Directions for this task
Copy the lines exactly as they appear, starting with the first line of the records and ending with the line that contains "Ga 0 0 11.416".

Task data: Begin

Relaxed surfaces of Cu2Fe15Co12Ga3 (P4/mmm)

Miller indices refer to the conventional cell with roughly a = 4.0 Å, c = 22.8 Å. A slab's termination, or an adsorbate's site, needn't be the most stable one. Unless it was free, the lattice is the bulk crystal's, which may come from another functional.

A (001) slab (12 Co, 2 Cu, 15 Fe and 3 Ga atoms, net moment 63.1 μB), relaxed in r2SCAN with the first 20 atoms held:
32
Lattice="4.0127 0 0 0 4.0127 0 0 0 35.6974" pbc="T T F"
Ga 0 0 11.416
Fe 2.006 2.006 11.402
Co 2.006 0 12.869
Co 0 2.006 12.869
Fe 0 0 14.256
Fe 2.006 2.006 14.255
Co 2.006 0 15.643
Co 0 2.006 15.643
Ga 0 0 17.104
Fe 2.006 2.006 17.104
Co 2.006 0 18.564
Co 0 2.006 18.564
Fe 0 0 19.951
Fe 2.006 2.006 19.953
Co 2.006 0 21.338
Co 0 2.006 21.338
Ga 0 0 22.792
Fe 2.006 2.006 22.805
Co 2.006 0 24.264
Co 0 2.006 24.264
Fe 2.006 0 7.088
Fe 0 2.006 7.088
Fe 2.006 2.006 8.537
Fe 0 0 8.58
Co 2.006 0 9.95
Co 0 2.006 9.95
Fe 0 0 25.616
Fe 2.006 2.006 25.653
Fe 2.006 0 27.162
Fe 0 2.006 27.162
Cu 0 0 28.62
Cu 2.006 2.006 28.62

A (001) slab with H added as an adsorbate (24 Co, 4 Cu, 30 Fe, 6 Ga and 1 H atoms, net moment 125.6 μB), relaxed in r2SCAN with the first 52 atoms held:
65
Lattice="4.0127 4.0127 0 -4.0127 4.0127 0 0 0 35.6974" pbc="T T F"
Cu 0 0 5.828
Cu -2.006 2.006 5.828
Cu 2.006 2.006 5.828
Cu 0 4.013 5.828
Fe 0 2.006 7.286
Fe -2.006 4.013 7.286
Fe 2.006 4.013 7.286
Fe 0 6.019 7.286
Fe 0 0 8.831
Fe -2.006 2.006 8.795
Fe 2.006 2.006 8.795
Fe 0 4.013 8.831
Co 0 2.006 10.183
Co -2.006 4.013 10.183
Co 2.006 4.013 10.183
Co 0 6.019 10.183
Fe -2.006 2.006 11.642
Fe 2.006 2.006 11.642
Ga 0 0 11.656
Ga 0 4.013 11.656
Co 0 2.006 13.109
Co -2.006 4.013 13.109
Co 2.006 4.013 13.109
Co 0 6.019 13.109
Fe 0 0 14.497
Fe -2.006 2.006 14.495
Fe 2.006 2.006 14.495
Fe 0 4.013 14.497
Co 0 2.006 15.883
Co -2.006 4.013 15.883
Co 2.006 4.013 15.883
Co 0 6.019 15.883
Ga 0 0 17.344
Fe -2.006 2.006 17.344
Fe 2.006 2.006 17.344
Ga 0 4.013 17.344
Co 0 2.006 18.805
Co -2.006 4.013 18.805
Co 2.006 4.013 18.805
Co 0 6.019 18.805
Fe 0 0 20.191
Fe -2.006 2.006 20.193
Fe 2.006 2.006 20.193
Fe 0 4.013 20.191
Co 0 2.006 21.578
Co -2.006 4.013 21.578
Co 2.006 4.013 21.578
Co 0 6.019 21.578
Ga 0 0 23.032
Fe -2.006 2.006 23.046
Fe 2.006 2.006 23.046
Ga 0 4.013 23.032
Co 0.005 1.996 24.502
Co -2.017 4.017 24.502
Co 1.998 4.022 24.493
Co 0.009 6.011 24.493
Fe -1.987 2.026 25.91
Fe 2.025 2.025 25.883
Fe -0.024 3.989 25.871
Fe 4 4 25.858
Fe 1.911 4.099 27.317
Fe 0.086 5.924 27.317
Fe 0.086 1.944 27.407
Fe -2.069 4.098 27.407
H 1.019 1.019 28.527

A (001) slab with H added as an adsorbate (24 Co, 4 Cu, 30 Fe, 6 Ga and 1 H atoms, net moment 125.5 μB), relaxed in r2SCAN with the first 52 atoms held:
65
Lattice="4.0127 4.0127 0 -4.0127 4.0127 0 0 0 35.6974" pbc="T T F"
Cu 0 0 5.828
Cu -2.006 2.006 5.828
Cu 2.006 2.006 5.828
Cu 0 4.013 5.828
Fe 0 2.006 7.286
Fe -2.006 4.013 7.286
Fe 2.006 4.013 7.286
Fe 0 6.019 7.286
Fe 0 0 8.831
Fe -2.006 2.006 8.795
Fe 2.006 2.006 8.795
Fe 0 4.013 8.831
Co 0 2.006 10.183
Co -2.006 4.013 10.183
Co 2.006 4.013 10.183
Co 0 6.019 10.183
Fe -2.006 2.006 11.642
Fe 2.006 2.006 11.642
Ga 0 0 11.656
Ga 0 4.013 11.656
Co 0 2.006 13.109
Co -2.006 4.013 13.109
Co 2.006 4.013 13.109
Co 0 6.019 13.109
Fe 0 0 14.497
Fe -2.006 2.006 14.495
Fe 2.006 2.006 14.495
Fe 0 4.013 14.497
Co 0 2.006 15.883
Co -2.006 4.013 15.883
Co 2.006 4.013 15.883
Co 0 6.019 15.883
Ga 0 0 17.344
Fe -2.006 2.006 17.344
Fe 2.006 2.006 17.344
Ga 0 4.013 17.344
Co 0 2.006 18.805
Co -2.006 4.013 18.805
Co 2.006 4.013 18.805
Co 0 6.019 18.805
Fe 0 0 20.191
Fe -2.006 2.006 20.193
Fe 2.006 2.006 20.193
Fe 0 4.013 20.191
Co 0 2.006 21.578
Co -2.006 4.013 21.578
Co 2.006 4.013 21.578
Co 0 6.019 21.578
Ga 0 0 23.032
Fe -2.006 2.006 23.046
Fe 2.006 2.006 23.046
Ga 0 4.013 23.032
Co -0.008 2.006 24.495
Co -1.996 4.017 24.494
Co 2.018 4.008 24.494
Co -0.015 6.019 24.495
Fe 1.985 2.007 25.922
Fe -3.99 4.013 25.854
Fe 0.022 4.012 25.852
Fe 1.986 6.018 25.899
Fe -0.169 2.012 27.36
Fe -1.867 4.005 27.365
Fe 2.148 4.019 27.366
Fe -0.099 6.011 27.369
H -1.947 6.019 27.744

A (001) slab (24 Co, 4 Cu, 30 Fe and 6 Ga atoms, net moment 125.9 μB), relaxed in r2SCAN with the first 52 atoms held:
64
Lattice="4.0127 4.0127 0 -4.0127 4.0127 0 0 0 35.6974" pbc="T T F"
Cu 0 0 5.828
Cu -2.006 2.006 5.828
Cu 2.006 2.006 5.828
Cu 0 4.013 5.828
Fe 0 2.006 7.286
Fe -2.006 4.013 7.286
Fe 2.006 4.013 7.286
Fe 0 6.019 7.286
Fe 0 0 8.831
Fe -2.006 2.006 8.795
Fe 2.006 2.006 8.795
Fe 0 4.013 8.831
Co 0 2.006 10.183
Co -2.006 4.013 10.183
Co 2.006 4.013 10.183
Co 0 6.019 10.183
Fe -2.006 2.006 11.642
Fe 2.006 2.006 11.642
Ga 0 0 11.656
Ga 0 4.013 11.656
Co 0 2.006 13.109
Co -2.006 4.013 13.109
Co 2.006 4.013 13.109
Co 0 6.019 13.109
Fe 0 0 14.497
Fe -2.006 2.006 14.495
Fe 2.006 2.006 14.495
Fe 0 4.013 14.497
Co 0 2.006 15.883
Co -2.006 4.013 15.883
Co 2.006 4.013 15.883
Co 0 6.019 15.883
Ga 0 0 17.344
Fe -2.006 2.006 17.344
Fe 2.006 2.006 17.344
Ga 0 4.013 17.344
Co 0 2.006 18.805
Co -2.006 4.013 18.805
Co 2.006 4.013 18.805
Co 0 6.019 18.805
Fe 0 0 20.191
Fe -2.006 2.006 20.193
Fe 2.006 2.006 20.193
Fe 0 4.013 20.191
Co 0 2.006 21.578
Co -2.006 4.013 21.578
Co 2.006 4.013 21.578
Co 0 6.019 21.578
Ga 0 0 23.032
Fe -2.006 2.006 23.046
Fe 2.006 2.006 23.046
Ga 0 4.013 23.032
Co -0.01 2.006 24.496
Co -1.999 4.013 24.496
Co 2.014 4.013 24.496
Co -0.01 6.019 24.496
Fe 1.988 2.006 25.898
Fe -3.999 4.012 25.869
Fe 0.014 4.013 25.868
Fe 1.988 6.019 25.897
Fe -0.111 2.008 27.361
Fe -1.905 4.022 27.371
Fe 2.11 4.004 27.37
Fe -0.1 6.017 27.367

A (001) slab with N added as an adsorbate (24 Co, 4 Cu, 30 Fe, 6 Ga and 1 N atoms, net moment 126 μB), relaxed in r2SCAN with the first 52 atoms held:
65
Lattice="4.0127 4.0127 0 -4.0127 4.0127 0 0 0 35.6974" pbc="T T F"
Cu 0 0 5.828
Cu -2.006 2.006 5.828
Cu 2.006 2.006 5.828
Cu 0 4.013 5.828
Fe 0 2.006 7.286
Fe -2.006 4.013 7.286
Fe 2.006 4.013 7.286
Fe 0 6.019 7.286
Fe 0 0 8.831
Fe -2.006 2.006 8.795
Fe 2.006 2.006 8.795
Fe 0 4.013 8.831
Co 0 2.006 10.183
Co -2.006 4.013 10.183
Co 2.006 4.013 10.183
Co 0 6.019 10.183
Fe -2.006 2.006 11.642
Fe 2.006 2.006 11.642
Ga 0 0 11.656
Ga 0 4.013 11.656
Co 0 2.006 13.109
Co -2.006 4.013 13.109
Co 2.006 4.013 13.109
Co 0 6.019 13.109
Fe 0 0 14.497
Fe -2.006 2.006 14.495
Fe 2.006 2.006 14.495
Fe 0 4.013 14.497
Co 0 2.006 15.883
Co -2.006 4.013 15.883
Co 2.006 4.013 15.883
Co 0 6.019 15.883
Ga 0 0 17.344
Fe -2.006 2.006 17.344
Fe 2.006 2.006 17.344
Ga 0 4.013 17.344
Co 0 2.006 18.805
Co -2.006 4.013 18.805
Co 2.006 4.013 18.805
Co 0 6.019 18.805
Fe 0 0 20.191
Fe -2.006 2.006 20.193
Fe 2.006 2.006 20.193
Fe 0 4.013 20.191
Co 0 2.006 21.578
Co -2.006 4.013 21.578
Co 2.006 4.013 21.578
Co 0 6.019 21.578
Ga 0 0 23.032
Fe -2.006 2.006 23.046
Fe 2.006 2.006 23.046
Ga 0 4.013 23.032
Co 0 1.99 24.501
Co -2.024 4.014 24.501
Co 2.024 4.014 24.501
Co 0 6.039 24.501
Fe 0 4.016 25.751
Fe 0 0.002 25.931
Fe -2.005 2.009 25.923
Fe 2.005 2.009 25.923
Fe 0 2.055 27.381
Fe -1.96 4.016 27.381
Fe 1.96 4.016 27.381
Fe 0 5.976 27.38
N 0 4.015 27.813

A (001) slab with H added as an adsorbate (24 Co, 4 Cu, 30 Fe, 6 Ga and 1 H atoms, net moment 125.8 μB), relaxed in r2SCAN with the first 52 atoms held:
65
Lattice="4.0127 4.0127 0 -4.0127 4.0127 0 0 0 35.6974" pbc="T T F"
Cu 0 0 5.828
Cu -2.006 2.006 5.828
Cu 2.006 2.006 5.828
Cu 0 4.013 5.828
Fe 0 2.006 7.286
Fe -2.006 4.013 7.286
Fe 2.006 4.013 7.286
Fe 0 6.019 7.286
Fe 0 0 8.831
Fe -2.006 2.006 8.795
Fe 2.006 2.006 8.795
Fe 0 4.013 8.831
Co 0 2.006 10.183
Co -2.006 4.013 10.183
Co 2.006 4.013 10.183
Co 0 6.019 10.183
Fe -2.006 2.006 11.642
Fe 2.006 2.006 11.642
Ga 0 0 11.656
Ga 0 4.013 11.656
Co 0 2.006 13.109
Co -2.006 4.013 13.109
Co 2.006 4.013 13.109
Co 0 6.019 13.109
Fe 0 0 14.497
Fe -2.006 2.006 14.495
Fe 2.006 2.006 14.495
Fe 0 4.013 14.497
Co 0 2.006 15.883
Co -2.006 4.013 15.883
Co 2.006 4.013 15.883
Co 0 6.019 15.883
Ga 0 0 17.344
Fe -2.006 2.006 17.344
Fe 2.006 2.006 17.344
Ga 0 4.013 17.344
Co 0 2.006 18.805
Co -2.006 4.013 18.805
Co 2.006 4.013 18.805
Co 0 6.019 18.805
Fe 0 0 20.191
Fe -2.006 2.006 20.193
Fe 2.006 2.006 20.193
Fe 0 4.013 20.191
Co 0 2.006 21.578
Co -2.006 4.013 21.578
Co 2.006 4.013 21.578
Co 0 6.019 21.578
Ga 0 0 23.032
Fe -2.006 2.006 23.046
Fe 2.006 2.006 23.046
Ga 0 4.013 23.032
Co 0.002 1.99 24.496
Co -2.023 4.015 24.496
Co 2.022 4.011 24.495
Co -0.002 6.035 24.495
Fe 0.001 4.013 25.799
Fe -2.006 2.007 25.931
Fe 2.007 2.008 25.94
Fe 4.011 4.012 25.866
Fe -0.014 2.142 27.369
Fe -1.875 3.996 27.37
Fe 1.869 4.036 27.371
Fe 0.016 5.884 27.37
H -1.986 5.999 27.738

A (001) slab with H added as an adsorbate (24 Co, 4 Cu, 30 Fe, 6 Ga and 1 H atoms, net moment 125.8 μB), relaxed in r2SCAN with the first 52 atoms held:
65
Lattice="4.0127 4.0127 0 -4.0127 4.0127 0 0 0 35.6974" pbc="T T F"
Cu 0 0 5.828
Cu -2.006 2.006 5.828
Cu 2.006 2.006 5.828
Cu 0 4.013 5.828
Fe 0 2.006 7.286
Fe -2.006 4.013 7.286
Fe 2.006 4.013 7.286
Fe 0 6.019 7.286
Fe 0 0 8.831
Fe -2.006 2.006 8.795
Fe 2.006 2.006 8.795
Fe 0 4.013 8.831
Co 0 2.006 10.183
Co -2.006 4.013 10.183
Co 2.006 4.013 10.183
Co 0 6.019 10.183
Fe -2.006 2.006 11.642
Fe 2.006 2.006 11.642
Ga 0 0 11.656
Ga 0 4.013 11.656
Co 0 2.006 13.109
Co -2.006 4.013 13.109
Co 2.006 4.013 13.109
Co 0 6.019 13.109
Fe 0 0 14.497
Fe -2.006 2.006 14.495
Fe 2.006 2.006 14.495
Fe 0 4.013 14.497
Co 0 2.006 15.883
Co -2.006 4.013 15.883
Co 2.006 4.013 15.883
Co 0 6.019 15.883
Ga 0 0 17.344
Fe -2.006 2.006 17.344
Fe 2.006 2.006 17.344
Ga 0 4.013 17.344
Co 0 2.006 18.805
Co -2.006 4.013 18.805
Co 2.006 4.013 18.805
Co 0 6.019 18.805
Fe 0 0 20.191
Fe -2.006 2.006 20.193
Fe 2.006 2.006 20.193
Fe 0 4.013 20.191
Co 0 2.006 21.578
Co -2.006 4.013 21.578
Co 2.006 4.013 21.578
Co 0 6.019 21.578
Ga 0 0 23.032
Fe -2.006 2.006 23.046
Fe 2.006 2.006 23.046
Ga 0 4.013 23.032
Co 0 1.983 24.503
Co -2.029 4.013 24.503
Co 2.029 4.013 24.503
Co 0 6.042 24.503
Fe 0 4.013 25.773
Fe 0 0 25.908
Fe -2.006 2.006 25.92
Fe 2.006 2.006 25.92
Fe 0 2.159 27.384
Fe -1.853 4.012 27.384
Fe 1.853 4.012 27.384
Fe 0 5.866 27.384
H 0 4.012 28.062

A (001) slab (24 Co, 4 Cu, 30 Fe and 6 Ga atoms, net moment 125.9 μB), relaxed in r2SCAN with the first 52 atoms held:
64
Lattice="4.0127 4.0127 0 -4.0127 4.0127 0 0 0 35.6974" pbc="T T F"
Cu 0 0 5.828
Cu -2.006 2.006 5.828
Cu 2.006 2.006 5.828
Cu 0 4.013 5.828
Fe 0 2.006 7.286
Fe -2.006 4.013 7.286
Fe 2.006 4.013 7.286
Fe 0 6.019 7.286
Fe 0 0 8.831
Fe -2.006 2.006 8.795
Fe 2.006 2.006 8.795
Fe 0 4.013 8.831
Co 0 2.006 10.183
Co -2.006 4.013 10.183
Co 2.006 4.013 10.183
Co 0 6.019 10.183
Fe -2.006 2.006 11.642
Fe 2.006 2.006 11.642
Ga 0 0 11.656
Ga 0 4.013 11.656
Co 0 2.006 13.109
Co -2.006 4.013 13.109
Co 2.006 4.013 13.109
Co 0 6.019 13.109
Fe 0 0 14.497
Fe -2.006 2.006 14.495
Fe 2.006 2.006 14.495
Fe 0 4.013 14.497
Co 0 2.006 15.883
Co -2.006 4.013 15.883
Co 2.006 4.013 15.883
Co 0 6.019 15.883
Ga 0 0 17.344
Fe -2.006 2.006 17.344
Fe 2.006 2.006 17.344
Ga 0 4.013 17.344
Co 0 2.006 18.805
Co -2.006 4.013 18.805
Co 2.006 4.013 18.805
Co 0 6.019 18.805
Fe 0 0 20.191
Fe -2.006 2.006 20.193
Fe 2.006 2.006 20.193
Fe 0 4.013 20.191
Co 0 2.006 21.578
Co -2.006 4.013 21.578
Co 2.006 4.013 21.578
Co 0 6.019 21.578
Ga 0 0 23.032
Fe -2.006 2.006 23.046
Fe 2.006 2.006 23.046
Ga 0 4.013 23.032
Co 0 1.992 24.493
Co -2.021 4.013 24.493
Co 2.021 4.012 24.493
Co 0 6.034 24.493
Fe 0 4.013 25.813
Fe 0 0 25.883
Fe -2.006 2.006 25.914
Fe 2.006 2.006 25.914
Fe 0 2.123 27.353
Fe -1.889 4.012 27.353
Fe 1.891 4.014 27.353
Fe -0.001 5.903 27.352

Task data: End

Expected output
Relaxed surfaces of Cu2Fe15Co12Ga3 (P4/mmm)

Miller indices refer to the conventional cell with roughly a = 4.0 Å, c = 22.8 Å. A slab's termination, or an adsorbate's site, needn't be the most stable one. Unless it was free, the lattice is the bulk crystal's, which may come from another functional.

A (001) slab (12 Co, 2 Cu, 15 Fe and 3 Ga atoms, net moment 63.1 μB), relaxed in r2SCAN with the first 20 atoms held:
32
Lattice="4.0127 0 0 0 4.0127 0 0 0 35.6974" pbc="T T F"
Ga 0 0 11.416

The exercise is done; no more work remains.